- _Action item_: Every line from the one with "According to ML-r2SCAN+rVV10 with HSE06 band edges, a" to the one with "At the ML-r2SCAN and", including those two, is to be copied exactly; all other lines of the entries below are left out.

(Collected data)
============
According to ML-r²SCAN, Nb in the Ni matrix (T = 400 K) has a ΔG<sub>seg</sub> (bulk → GB) of -0.62 eV.

At the ML-r2SCAN+rVV10 level, Ni<sub>2</sub>RuIr<sub>2</sub> in #14 shows a G of 144 GPa.

At the ML-r2SCANh level, PbRb<sub>16</sub>Hf<sub>7</sub>Ge<sub>8</sub>S<sub>32</sub> in #8 shows a ΔE<sub>f</sub> of -1.37 eV atom⁻¹.

At the ML-r2SCAN with HSE06 band edges level, the O<sub>i</sub> defect in Ca<sub>2</sub>ZnO<sub>3</sub> in #36 (remark: further charges may be stable) shows an E(1+/0) - E<sub>VBM</sub> of 0.61 eV.

According to ML-r²SCAN, the (100) surface of Ti2VSi2 in P4/mbm has a surface formation energy of 2.47 J/m^2.

According to ML-r2SCAN+rVV10 with HSE06 band edges, Fe<sub>3</sub>O<sub>4</sub>(111) on CaO(100), fit 2 (remark: this method failed a lab check) has an electron barrier height of 2.56 eV.

At the ML-r2SCAN+rVV10 level, CsFeAlH<sub>6</sub> in #149 shows a predicted band-gap energy of 1.60 eV.

According to ML-r2SCAN+rVV10 with HSE06 band edges, a VTe<sub>2</sub> contact to 1L-InSe (remark: this method failed a lab check) has an electron barrier height of 0.78 eV.

At the ML-r2SCAN and HSE06 level, Ba<sub>2</sub>Ag(BO<sub>3</sub>)<sub>2</sub> in #12 shows an electronic contribution to the dielectric constant of 4.32.

At the ML-r²SCAN level, amorphous W70Ta19B8Si3 (remark: a learned potential made the glass) shows a formation energy E<sub>f</sub> of 0.24 eV atom⁻¹.

At the ML-HSE level, NaAc<sub>2</sub>HS<sub>3</sub> in #2 shows a predicted band-gap energy of 3.42 eV.

At the ML-r2SCAN+rVV10 with HSE06 band edges level, GeS(100)/SrF<sub>2</sub>(111), fit 2 shows a valence band discontinuity ΔE<sub>v</sub> (positive if higher in GeS) of 4.53 eV.

According to ML-r²SCAN, Ge(001) with a HfIr<sub>3</sub> overlayer has an interfacial energy γ of 0.75 J/m^2.

According to ML-HSE, the gallium(III) selenide(001) surface in #62 (from the bulk band edges) has a valence band maximum below the vacuum level of 6.17 eV.

According to ML-DD-RSH-CAM, the Cl<sub>S</sub> defect in stannite-type copper cobalt tin sulfide (remark: further charges may be stable) has an E(1+/0) - E<sub>VBM</sub> of 1.37 eV.

According to ML-r²SCAN, CaZnSnC5 in Pmc21 has an average linear thermal expansion coefficient at 300 K of 9.5 10⁻⁶/K.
============
- _Answer for the task_:
According to ML-r2SCAN+rVV10 with HSE06 band edges, a VTe<sub>2</sub> contact to 1L-InSe (remark: this method failed a lab check) has an electron barrier height of 0.78 eV.

At the ML-r2SCAN and HSE06 level, Ba<sub>2</sub>Ag(BO<sub>3</sub>)<sub>2</sub> in #12 shows an electronic contribution to the dielectric constant of 4.32.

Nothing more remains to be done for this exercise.